● **Goal of the exercise**: Only the lines below starting at the one that contains "reaction free energy at 500" and ending at the one that contains "molecular adsorption energy" are to be reproduced, exactly and with both ends kept.

Dataset entries:
reaction Al(N(CH3)2)3* + ScCp2Cl* → Al(N(CH3)2)3Cl* + ScCp2* on Al/Sc-terminated Al3Sc(111)
functional: optB88-vdW//rev-vdW-DF2
remark: the same calculation in rev-vdW-DF2 missed its lab check
reaction barrier referenced to the separately adsorbed reactants: 1.30 eV

Ru (0001), bare, reaction Ru(tmm)(CO)3 → C7H5O3Ru* + H* (by C-H scission; Ru(tmm)(CO)3 = tricarbonyl(trimethylenemethane)ruthenium) at a full inhibitor layer of acetylacetone (enol) (bound by Hacac → C5H7O2* + ½ H2; 2.5 per nm²), supercell area of 1.57 nm²
functional: r2SCAN+rVV10
remark: not checked against measurements
ΔETS (vs. separated reactants): 1.23 eV
energy barrier with respect to the adsorbed state: 1.84 eV
inhibitor-induced shift in transition-state energy (inhibited minus uninhibited surface, each at its best site): 4.86 eV
ΔE, separated reactants → adsorbed products: 0.39 eV

aqueous cleavage of the Si-Si bond of SiH-Si across the dimer of a nine-atom cage cut from Si(100) and capped with H (a cluster model of silicon) by HF, explicit solvation by 3 extra waters, 1 molar etchant, direct channel, not via an adduct
functional: ωB97M-V/C-PCM//B3LYP-D4
remark: this method missed its lab check; in ωB97M-V/SMD it lies below a neighboring minimum, so is no barrier from that side
Gibbs free energy of the second transition state (H transfer) relative to the separated reactants at 25 °C: 92.0 kJ mol⁻¹

the Σ9 (114)[1-10] symmetric tilt grain boundary in fcc Al
functional: PBEsol + Landauer transport
remark: the same calculation in r2SCAN missed its lab check
AR: 0.287 fΩ m²
electron reflection coefficient R (mean): 30.5 %
area-normalized Landauer conductance: 1.061 ×10¹⁵ S/m²

the gas-phase reaction BMe2(NCO) → BMe2 + NCO
functional: ωB97M-V//PBE0-D3(BJ)
remark: not checked against measurements
BDE at 298 K: 572.1 kJ mol⁻¹
reaction free energy at 298 K and 1 bar: 523 kJ mol⁻¹
reaction free energy at 500 K and 1 bar: 487 kJ mol⁻¹
reaction free energy at 700 K and 1 bar: 451 kJ mol⁻¹

adsorption layer of NH2 on the (10-11) facet of epsilon-phase TaN with nitrogen termination, A = 1.12 nm²
functional: RPBE//rev-vdW-DF2
remark: not checked against measurements; the surface itself rearranges
ΔEf per adsorbate at 11.6 nm^-2 vs. NH3(g) and H2(g), mean: -0.22 eV

missing O atom near the interface of amorphous Hf0.5Zr0.5O2 with amorphous SiO2, distance to interface 1 = 3.1 Å, in a-SiO2, Si coordination number 2
functional: HISS
remark: one site in one model; not converged with the cell's size; the same calculation in HSE06 missed its lab check
thermodynamic transition level ε(+2/0) relative to the valence band maximum of amorphous Hf0.5Zr0.5O2: 3.50 eV

gas-phase reaction Rh(MeCp)(CO)2 + NH3 → Rh(NH2)(CO)2 + MeCpH
functional: transition-state theory on ωB97M(2)//PBE0-D3(BJ)
remark: not checked against measurements; the saddle lies below the separated products; the barrier from the reactants' complex may be much higher
log10 k_eff (s⁻¹) per molecule at 100 Pa co-reactant pressure and 200 °C: -14.0
log10 k_eff (s⁻¹) per molecule at 100 Pa co-reactant pressure and 300 °C: -10.5
log10 k_eff (s⁻¹) per molecule at 100 Pa co-reactant pressure and 400 °C: -8.6

amorphous SiO2 with 4.1 OH per 100 Å² of surface, HfCl4 adsorbed on a full inhibitor layer of CF3COOH (bound by CF3COOH + OH* → C2O2F3* + H2O; 3.4 per nm²), supercell area of 1.45 nm²
functional: HSE06-D3(BJ)//r2SCAN+rVV10
remark: not checked against measurements; one patch of a glass that a learned potential made; the slab has a lower form
molecular adsorption energy (negative if bound): -0.65 eV

cubic RhAl [#221], bound H–vacancy pair, with the vacancy on the Al site,, 2 Rh and 1 Al around the H atom, energy to form the vacancy counted, H2 gas as the H source, removed Al placed in a pure Al reservoir
functional: RPBE on rescaled r2SCAN geometries
remark: not checked against measurements
E_sol (no ZPE): 2.37 eV
energy of dissolution (r2SCAN ZPVE included): 2.40 eV

surface-bound SiH3CH3 on silicon-terminated NbSi2(10-12)
functional: rev-vdW-DF2
remark: this method missed its lab check on binding energies
adsorption free energy in the harmonic approximation at 200 °C and 10 Pa: 0.35 eV
adsorption free energy in the harmonic approximation at 300 °C and 10 Pa: 0.60 eV
adsorption free energy in the harmonic approximation at 400 °C and 10 Pa: 0.85 eV

tetragonal ZrO2 [#137], tetragonal structure, in shear on (010) along [001], other stresses relaxed
functional: r2SCAN
d(Zr–O) of the most stretched bond at shear strain γ = 5.2%: 2.554 Å
d(Zr–O) of the most stretched bond at shear strain γ = 5.7%: 2.570 Å
d(Zr–O) of the most stretched bond at shear strain γ = 6.1%: 2.588 Å
d(Zr–O) of the most stretched bond at shear strain γ = 7%: 2.627 Å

● **Response to the exercise**:
reaction free energy at 500 K and 1 bar: 487 kJ mol⁻¹
reaction free energy at 700 K and 1 bar: 451 kJ mol⁻¹

adsorption layer of NH2 on the (10-11) facet of epsilon-phase TaN with nitrogen termination, A = 1.12 nm²
functional: RPBE//rev-vdW-DF2
remark: not checked against measurements; the surface itself rearranges
ΔEf per adsorbate at 11.6 nm^-2 vs. NH3(g) and H2(g), mean: -0.22 eV

missing O atom near the interface of amorphous Hf0.5Zr0.5O2 with amorphous SiO2, distance to interface 1 = 3.1 Å, in a-SiO2, Si coordination number 2
functional: HISS
remark: one site in one model; not converged with the cell's size; the same calculation in HSE06 missed its lab check
thermodynamic transition level ε(+2/0) relative to the valence band maximum of amorphous Hf0.5Zr0.5O2: 3.50 eV

gas-phase reaction Rh(MeCp)(CO)2 + NH3 → Rh(NH2)(CO)2 + MeCpH
functional: transition-state theory on ωB97M(2)//PBE0-D3(BJ)
remark: not checked against measurements; the saddle lies below the separated products; the barrier from the reactants' complex may be much higher
log10 k_eff (s⁻¹) per molecule at 100 Pa co-reactant pressure and 200 °C: -14.0
log10 k_eff (s⁻¹) per molecule at 100 Pa co-reactant pressure and 300 °C: -10.5
log10 k_eff (s⁻¹) per molecule at 100 Pa co-reactant pressure and 400 °C: -8.6

amorphous SiO2 with 4.1 OH per 100 Å² of surface, HfCl4 adsorbed on a full inhibitor layer of CF3COOH (bound by CF3COOH + OH* → C2O2F3* + H2O; 3.4 per nm²), supercell area of 1.45 nm²
functional: HSE06-D3(BJ)//r2SCAN+rVV10
remark: not checked against measurements; one patch of a glass that a learned potential made; the slab has a lower form
molecular adsorption energy (negative if bound): -0.65 eV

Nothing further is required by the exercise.